**Exercise directions**: Transcribe the stretch of entries below from the line with "[r²SCAN] KScO2 (R-3m): net" through the line with "[the study of a defect", exactly and with both ends included; leave out all other lines.

● ● ●

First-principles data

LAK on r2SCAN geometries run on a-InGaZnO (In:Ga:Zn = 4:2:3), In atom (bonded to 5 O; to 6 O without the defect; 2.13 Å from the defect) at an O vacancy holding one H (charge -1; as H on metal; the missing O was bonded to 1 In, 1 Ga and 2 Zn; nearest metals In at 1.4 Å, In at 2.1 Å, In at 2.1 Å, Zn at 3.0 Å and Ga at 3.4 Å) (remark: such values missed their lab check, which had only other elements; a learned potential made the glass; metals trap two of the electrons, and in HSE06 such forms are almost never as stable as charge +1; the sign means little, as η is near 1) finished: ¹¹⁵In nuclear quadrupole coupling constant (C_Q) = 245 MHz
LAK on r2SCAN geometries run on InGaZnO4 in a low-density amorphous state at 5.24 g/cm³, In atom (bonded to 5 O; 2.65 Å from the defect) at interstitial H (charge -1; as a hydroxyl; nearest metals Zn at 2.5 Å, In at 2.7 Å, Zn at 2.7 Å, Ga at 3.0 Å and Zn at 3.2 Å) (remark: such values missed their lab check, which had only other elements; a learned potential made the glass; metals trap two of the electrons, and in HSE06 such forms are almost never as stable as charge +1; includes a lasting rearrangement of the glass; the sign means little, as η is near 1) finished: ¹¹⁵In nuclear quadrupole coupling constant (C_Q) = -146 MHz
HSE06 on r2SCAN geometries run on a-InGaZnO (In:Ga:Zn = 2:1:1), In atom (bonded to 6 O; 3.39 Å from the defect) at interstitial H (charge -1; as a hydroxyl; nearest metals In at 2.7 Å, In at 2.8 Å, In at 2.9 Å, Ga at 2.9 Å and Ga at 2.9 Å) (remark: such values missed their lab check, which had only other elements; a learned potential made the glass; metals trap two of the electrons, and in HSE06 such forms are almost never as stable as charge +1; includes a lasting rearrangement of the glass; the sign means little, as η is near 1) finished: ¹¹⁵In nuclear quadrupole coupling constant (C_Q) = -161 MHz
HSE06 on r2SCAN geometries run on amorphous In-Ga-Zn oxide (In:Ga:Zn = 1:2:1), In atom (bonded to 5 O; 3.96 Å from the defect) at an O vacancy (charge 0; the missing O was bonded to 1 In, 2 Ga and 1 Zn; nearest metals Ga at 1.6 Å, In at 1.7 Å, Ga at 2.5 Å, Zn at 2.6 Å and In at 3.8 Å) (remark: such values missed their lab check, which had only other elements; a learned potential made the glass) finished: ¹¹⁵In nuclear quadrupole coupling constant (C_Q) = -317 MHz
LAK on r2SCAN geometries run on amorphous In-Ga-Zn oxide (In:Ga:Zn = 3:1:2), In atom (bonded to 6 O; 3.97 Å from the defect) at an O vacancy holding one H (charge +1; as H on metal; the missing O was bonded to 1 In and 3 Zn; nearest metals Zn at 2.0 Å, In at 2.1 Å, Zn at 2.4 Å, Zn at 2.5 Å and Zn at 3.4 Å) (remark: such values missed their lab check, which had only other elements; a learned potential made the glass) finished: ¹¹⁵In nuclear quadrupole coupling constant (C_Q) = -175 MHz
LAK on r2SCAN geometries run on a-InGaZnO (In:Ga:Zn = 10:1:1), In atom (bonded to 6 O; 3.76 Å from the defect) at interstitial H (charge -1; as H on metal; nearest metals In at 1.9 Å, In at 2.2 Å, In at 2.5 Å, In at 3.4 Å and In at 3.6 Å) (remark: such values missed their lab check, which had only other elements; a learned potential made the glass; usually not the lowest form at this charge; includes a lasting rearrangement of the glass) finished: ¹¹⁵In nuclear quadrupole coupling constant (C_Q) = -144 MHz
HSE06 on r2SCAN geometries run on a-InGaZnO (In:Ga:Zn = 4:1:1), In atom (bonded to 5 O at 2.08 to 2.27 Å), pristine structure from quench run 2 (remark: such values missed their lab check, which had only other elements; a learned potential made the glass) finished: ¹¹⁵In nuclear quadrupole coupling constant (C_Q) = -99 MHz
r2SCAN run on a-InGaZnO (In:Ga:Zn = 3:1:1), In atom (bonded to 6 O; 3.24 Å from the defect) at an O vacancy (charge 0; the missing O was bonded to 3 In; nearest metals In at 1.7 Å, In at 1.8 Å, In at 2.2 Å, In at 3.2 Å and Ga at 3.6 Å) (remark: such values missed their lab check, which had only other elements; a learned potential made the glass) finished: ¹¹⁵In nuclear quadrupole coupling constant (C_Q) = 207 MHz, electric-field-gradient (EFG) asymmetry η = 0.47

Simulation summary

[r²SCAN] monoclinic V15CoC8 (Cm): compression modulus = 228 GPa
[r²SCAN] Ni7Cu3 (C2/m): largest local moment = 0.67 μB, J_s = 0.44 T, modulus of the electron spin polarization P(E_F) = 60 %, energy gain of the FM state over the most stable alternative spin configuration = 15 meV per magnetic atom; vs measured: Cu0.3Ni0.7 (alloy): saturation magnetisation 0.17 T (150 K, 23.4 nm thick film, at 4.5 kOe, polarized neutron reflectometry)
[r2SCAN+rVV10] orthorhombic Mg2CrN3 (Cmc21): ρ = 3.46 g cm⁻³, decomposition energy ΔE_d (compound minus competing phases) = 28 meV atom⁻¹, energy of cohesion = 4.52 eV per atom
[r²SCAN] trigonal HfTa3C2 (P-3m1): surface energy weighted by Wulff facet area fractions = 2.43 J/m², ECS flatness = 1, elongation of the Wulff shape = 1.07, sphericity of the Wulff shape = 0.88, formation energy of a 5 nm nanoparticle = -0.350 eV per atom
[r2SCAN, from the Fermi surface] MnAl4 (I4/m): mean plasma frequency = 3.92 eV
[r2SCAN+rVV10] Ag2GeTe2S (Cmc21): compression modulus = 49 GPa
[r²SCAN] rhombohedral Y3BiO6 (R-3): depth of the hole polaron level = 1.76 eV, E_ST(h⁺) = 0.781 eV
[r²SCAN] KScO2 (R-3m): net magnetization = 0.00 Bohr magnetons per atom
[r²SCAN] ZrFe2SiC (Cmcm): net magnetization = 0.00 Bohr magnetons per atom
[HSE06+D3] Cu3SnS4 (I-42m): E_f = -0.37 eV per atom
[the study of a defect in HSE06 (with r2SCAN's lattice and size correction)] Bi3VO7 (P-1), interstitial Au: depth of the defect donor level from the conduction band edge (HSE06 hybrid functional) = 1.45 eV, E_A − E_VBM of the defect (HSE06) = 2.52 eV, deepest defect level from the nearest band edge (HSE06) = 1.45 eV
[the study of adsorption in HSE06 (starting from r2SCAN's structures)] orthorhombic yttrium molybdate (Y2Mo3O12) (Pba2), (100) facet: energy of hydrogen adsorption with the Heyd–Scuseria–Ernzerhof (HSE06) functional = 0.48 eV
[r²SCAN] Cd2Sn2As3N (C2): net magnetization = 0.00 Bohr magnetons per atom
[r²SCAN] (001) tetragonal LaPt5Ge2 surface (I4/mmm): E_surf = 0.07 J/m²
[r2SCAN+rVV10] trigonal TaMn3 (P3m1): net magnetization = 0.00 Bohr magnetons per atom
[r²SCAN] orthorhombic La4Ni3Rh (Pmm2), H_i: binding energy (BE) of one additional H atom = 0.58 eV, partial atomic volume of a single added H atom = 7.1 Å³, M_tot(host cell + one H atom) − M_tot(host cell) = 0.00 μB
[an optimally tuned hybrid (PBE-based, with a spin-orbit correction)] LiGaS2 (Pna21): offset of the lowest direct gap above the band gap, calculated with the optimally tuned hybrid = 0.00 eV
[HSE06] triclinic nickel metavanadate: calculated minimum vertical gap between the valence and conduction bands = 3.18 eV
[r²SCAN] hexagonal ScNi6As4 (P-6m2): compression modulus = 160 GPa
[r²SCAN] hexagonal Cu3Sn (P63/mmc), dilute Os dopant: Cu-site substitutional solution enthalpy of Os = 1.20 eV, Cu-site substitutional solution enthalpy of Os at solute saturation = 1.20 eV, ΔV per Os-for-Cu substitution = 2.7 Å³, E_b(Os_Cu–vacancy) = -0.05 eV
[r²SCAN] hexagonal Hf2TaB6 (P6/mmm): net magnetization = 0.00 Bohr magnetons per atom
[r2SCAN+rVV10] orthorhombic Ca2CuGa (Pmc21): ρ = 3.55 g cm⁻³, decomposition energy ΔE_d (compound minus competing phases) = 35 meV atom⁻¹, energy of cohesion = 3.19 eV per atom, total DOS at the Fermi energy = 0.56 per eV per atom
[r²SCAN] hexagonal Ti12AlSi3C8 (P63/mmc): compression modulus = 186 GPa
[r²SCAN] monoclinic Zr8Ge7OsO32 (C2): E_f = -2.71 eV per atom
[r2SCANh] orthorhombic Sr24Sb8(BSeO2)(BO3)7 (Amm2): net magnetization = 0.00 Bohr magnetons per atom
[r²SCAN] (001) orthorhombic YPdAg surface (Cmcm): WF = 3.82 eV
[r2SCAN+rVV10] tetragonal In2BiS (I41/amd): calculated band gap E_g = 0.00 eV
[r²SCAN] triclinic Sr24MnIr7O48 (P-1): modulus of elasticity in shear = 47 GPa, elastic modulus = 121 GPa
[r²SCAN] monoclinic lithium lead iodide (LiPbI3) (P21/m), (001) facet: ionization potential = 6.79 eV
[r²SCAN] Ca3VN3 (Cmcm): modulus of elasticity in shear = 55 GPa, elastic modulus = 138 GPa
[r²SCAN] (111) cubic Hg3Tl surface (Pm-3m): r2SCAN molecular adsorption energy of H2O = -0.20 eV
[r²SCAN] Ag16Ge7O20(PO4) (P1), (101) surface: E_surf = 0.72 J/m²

● ● ●

**Written answer**:
[r²SCAN] KScO2 (R-3m): net magnetization = 0.00 Bohr magnetons per atom
[r²SCAN] ZrFe2SiC (Cmcm): net magnetization = 0.00 Bohr magnetons per atom
[HSE06+D3] Cu3SnS4 (I-42m): E_f = -0.37 eV per atom
[the study of a defect in HSE06 (with r2SCAN's lattice and size correction)] Bi3VO7 (P-1), interstitial Au: depth of the defect donor level from the conduction band edge (HSE06 hybrid functional) = 1.45 eV, E_A − E_VBM of the defect (HSE06) = 2.52 eV, deepest defect level from the nearest band edge (HSE06) = 1.45 eV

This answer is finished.